● Exercise aim
From the records, return each line that has the word "oxide" in it.

● Data for this task

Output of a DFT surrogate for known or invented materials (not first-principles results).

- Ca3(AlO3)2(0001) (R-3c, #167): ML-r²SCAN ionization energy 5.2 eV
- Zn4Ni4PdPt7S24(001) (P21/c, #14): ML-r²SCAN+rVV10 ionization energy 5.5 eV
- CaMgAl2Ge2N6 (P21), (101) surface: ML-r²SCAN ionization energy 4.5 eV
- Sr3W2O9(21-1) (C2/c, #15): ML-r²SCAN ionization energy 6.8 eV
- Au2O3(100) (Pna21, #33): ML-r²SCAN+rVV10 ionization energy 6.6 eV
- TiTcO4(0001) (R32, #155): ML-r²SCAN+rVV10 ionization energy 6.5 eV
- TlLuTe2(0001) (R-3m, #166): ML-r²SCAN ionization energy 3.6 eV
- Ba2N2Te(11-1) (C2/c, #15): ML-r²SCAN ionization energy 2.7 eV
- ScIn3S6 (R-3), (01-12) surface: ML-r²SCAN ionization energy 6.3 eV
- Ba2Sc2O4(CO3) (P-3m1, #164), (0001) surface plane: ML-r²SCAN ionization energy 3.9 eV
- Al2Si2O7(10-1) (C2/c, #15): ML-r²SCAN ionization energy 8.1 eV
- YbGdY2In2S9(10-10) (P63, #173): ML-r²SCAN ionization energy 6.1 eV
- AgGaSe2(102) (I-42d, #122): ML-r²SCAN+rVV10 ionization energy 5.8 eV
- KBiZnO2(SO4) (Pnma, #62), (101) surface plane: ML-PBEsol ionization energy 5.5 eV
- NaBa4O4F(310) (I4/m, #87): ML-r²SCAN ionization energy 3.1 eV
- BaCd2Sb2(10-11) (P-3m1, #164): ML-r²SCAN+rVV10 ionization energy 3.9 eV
==
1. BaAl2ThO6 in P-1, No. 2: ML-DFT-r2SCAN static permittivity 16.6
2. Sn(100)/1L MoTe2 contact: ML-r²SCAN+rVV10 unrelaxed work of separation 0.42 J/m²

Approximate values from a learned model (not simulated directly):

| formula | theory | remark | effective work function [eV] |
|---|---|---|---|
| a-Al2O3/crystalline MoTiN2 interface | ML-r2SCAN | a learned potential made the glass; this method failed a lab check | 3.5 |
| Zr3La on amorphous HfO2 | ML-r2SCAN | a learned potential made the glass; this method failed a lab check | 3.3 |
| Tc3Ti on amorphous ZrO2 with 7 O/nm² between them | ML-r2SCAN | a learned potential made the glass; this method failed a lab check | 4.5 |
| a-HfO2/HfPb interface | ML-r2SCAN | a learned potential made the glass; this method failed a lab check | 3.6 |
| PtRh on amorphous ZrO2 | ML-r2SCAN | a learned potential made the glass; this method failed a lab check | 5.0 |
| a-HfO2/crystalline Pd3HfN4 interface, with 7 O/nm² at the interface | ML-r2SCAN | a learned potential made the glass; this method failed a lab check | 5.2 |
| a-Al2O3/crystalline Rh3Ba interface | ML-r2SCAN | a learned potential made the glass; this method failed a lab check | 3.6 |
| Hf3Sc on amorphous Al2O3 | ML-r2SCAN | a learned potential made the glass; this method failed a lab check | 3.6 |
==
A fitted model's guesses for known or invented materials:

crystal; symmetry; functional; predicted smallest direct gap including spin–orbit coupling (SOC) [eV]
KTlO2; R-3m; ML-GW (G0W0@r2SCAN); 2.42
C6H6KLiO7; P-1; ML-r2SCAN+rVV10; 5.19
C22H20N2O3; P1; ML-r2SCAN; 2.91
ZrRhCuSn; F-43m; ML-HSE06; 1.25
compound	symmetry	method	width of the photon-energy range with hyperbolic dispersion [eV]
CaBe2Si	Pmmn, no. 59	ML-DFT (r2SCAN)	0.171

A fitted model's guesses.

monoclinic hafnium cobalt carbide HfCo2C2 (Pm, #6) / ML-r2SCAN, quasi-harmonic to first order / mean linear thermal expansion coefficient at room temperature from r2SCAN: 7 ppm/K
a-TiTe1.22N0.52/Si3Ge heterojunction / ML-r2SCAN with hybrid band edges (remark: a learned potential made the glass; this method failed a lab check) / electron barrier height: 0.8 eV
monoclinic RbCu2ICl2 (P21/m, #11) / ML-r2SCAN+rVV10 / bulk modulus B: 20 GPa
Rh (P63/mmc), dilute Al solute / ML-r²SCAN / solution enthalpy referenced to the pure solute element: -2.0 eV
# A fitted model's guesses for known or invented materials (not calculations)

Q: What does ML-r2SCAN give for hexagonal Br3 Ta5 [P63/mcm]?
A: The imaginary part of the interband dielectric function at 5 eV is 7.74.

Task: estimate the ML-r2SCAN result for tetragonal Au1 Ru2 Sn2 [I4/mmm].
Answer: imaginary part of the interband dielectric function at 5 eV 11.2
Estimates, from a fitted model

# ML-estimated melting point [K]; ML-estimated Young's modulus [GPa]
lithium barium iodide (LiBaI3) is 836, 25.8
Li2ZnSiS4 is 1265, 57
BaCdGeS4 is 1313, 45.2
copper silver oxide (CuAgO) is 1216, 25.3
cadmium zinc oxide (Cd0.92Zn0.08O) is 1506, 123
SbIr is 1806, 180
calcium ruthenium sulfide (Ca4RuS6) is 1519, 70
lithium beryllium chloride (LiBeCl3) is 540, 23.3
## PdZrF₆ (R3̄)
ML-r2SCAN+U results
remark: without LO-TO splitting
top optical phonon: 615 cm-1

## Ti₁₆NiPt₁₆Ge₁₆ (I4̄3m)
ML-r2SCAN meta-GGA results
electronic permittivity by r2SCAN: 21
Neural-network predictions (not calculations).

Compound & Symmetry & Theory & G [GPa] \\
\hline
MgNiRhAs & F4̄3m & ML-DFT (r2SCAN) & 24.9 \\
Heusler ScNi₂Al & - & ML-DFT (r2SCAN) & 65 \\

● Solution to this problem
copper silver oxide (CuAgO) is 1216, 25.3
cadmium zinc oxide (Cd0.92Zn0.08O) is 1506, 123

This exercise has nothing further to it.